● **To do**: Within the records, find every line that includes the word "ended" and copy it.

□ □ □ □ □

| crystal | theory | barrier height Φ_Bn [eV] |
|---|---|---|
| Mg(0001) deposited on ThO2(110) | ML-r²SCAN+rVV10 with HSE06 band edges | 2.0 |
| RuAl(110) deposited on CaTiO3(100) | ML-r²SCAN+rVV10 with HSE06 band edges | 0.2 |
| CuZn(110) on AlF3(10−10) (rhombohedral trifluoride structure) | ML-r²SCAN+rVV10 with HSE06 band edges | 2.4 |
| Os(0001) on Li2O(111) (antifluorite structure) | ML-r²SCAN+rVV10 with HSE06 band edges | 5.4 |
| Ni(111) on ZnGa2O4(001) (spinel structure) | ML-r²SCAN+rVV10 with HSE06 band edges | 1.2 |
| Os(0001) deposited on Sn-ended SrSnO3(010) | ML-r²SCAN+rVV10 with HSE06 band edges | 1.1 |
| Ir(001) deposited on WO3(−101) | ML-r²SCAN+rVV10 with HSE06 band edges | 0.1 |
| Ga(010) deposited on Na2O(111) | ML-r²SCAN+rVV10 with HSE06 band edges | 2.6 |
| CuZn(110) deposited on BaO-ended BaZrO3(001) | ML-r²SCAN+rVV10 with HSE06 band edges | 1.9 |
| Sn(100) deposited on Ta3N5(110) | ML-r²SCAN+rVV10 with HSE06 band edges | 0.2 |
| Pd(111) on Nb2O5(100) (B-type pentoxide structure) | ML-r²SCAN+rVV10 with HSE06 band edges | 0.6 |
| CuAu(101) on Ga2O3(11−20) (corundum structure) | ML-r²SCAN+rVV10 with HSE06 band edges | 0.9 |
Estimates, from a fitted model

For each compound: ML-estimated thermal conductivity [W m⁻¹ K⁻¹]; ML-estimated shear modulus [gigapascals]
PbYSrS3F, 1.2 32
Mo3Ga2O12 [No. 60], 4.0 28
Sn0.09Pb0.91S, 1.2 28
AlLiS2, 10 23
Mg0.98Zn0.02O, 28 130
TlTbS2, 1.3 27
SnK4S4, 1.1 8
GdPtGa5, 26 47
NbBTe2S8, 1.4 13
Mo5Si0.4P2.6, 10 110
InSBr, 1.8 12
Tm3.28Ca1.72Ge4, 11 47
SnAg2MgSe4, 0.67 13
Ti1.007S1.02O0.98, 4.7 46
Li2YbLuBr8 [I41/a], 0.9 10
ZnRb2As4H8O16, 1.2 15
Sc0.18Ga0.82N [No. 186], 15 90
TiRb2F6, 1.6 14
Ba3Li4SrGe2Te10, 0.72 14
Zr2Ho2O7, 1.9 90
KTlGa, 2.3 12
Na2BaGe2Se4S2, 0.69 13
Gd3SbO7, 1.7 80
SnCrTe3, 1.2 17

□ □ □ □ □

● **Exercise answer**:
| Os(0001) deposited on Sn-ended SrSnO3(010) | ML-r²SCAN+rVV10 with HSE06 band edges | 1.1 |
| CuZn(110) deposited on BaO-ended BaZrO3(001) | ML-r²SCAN+rVV10 with HSE06 band edges | 1.9 |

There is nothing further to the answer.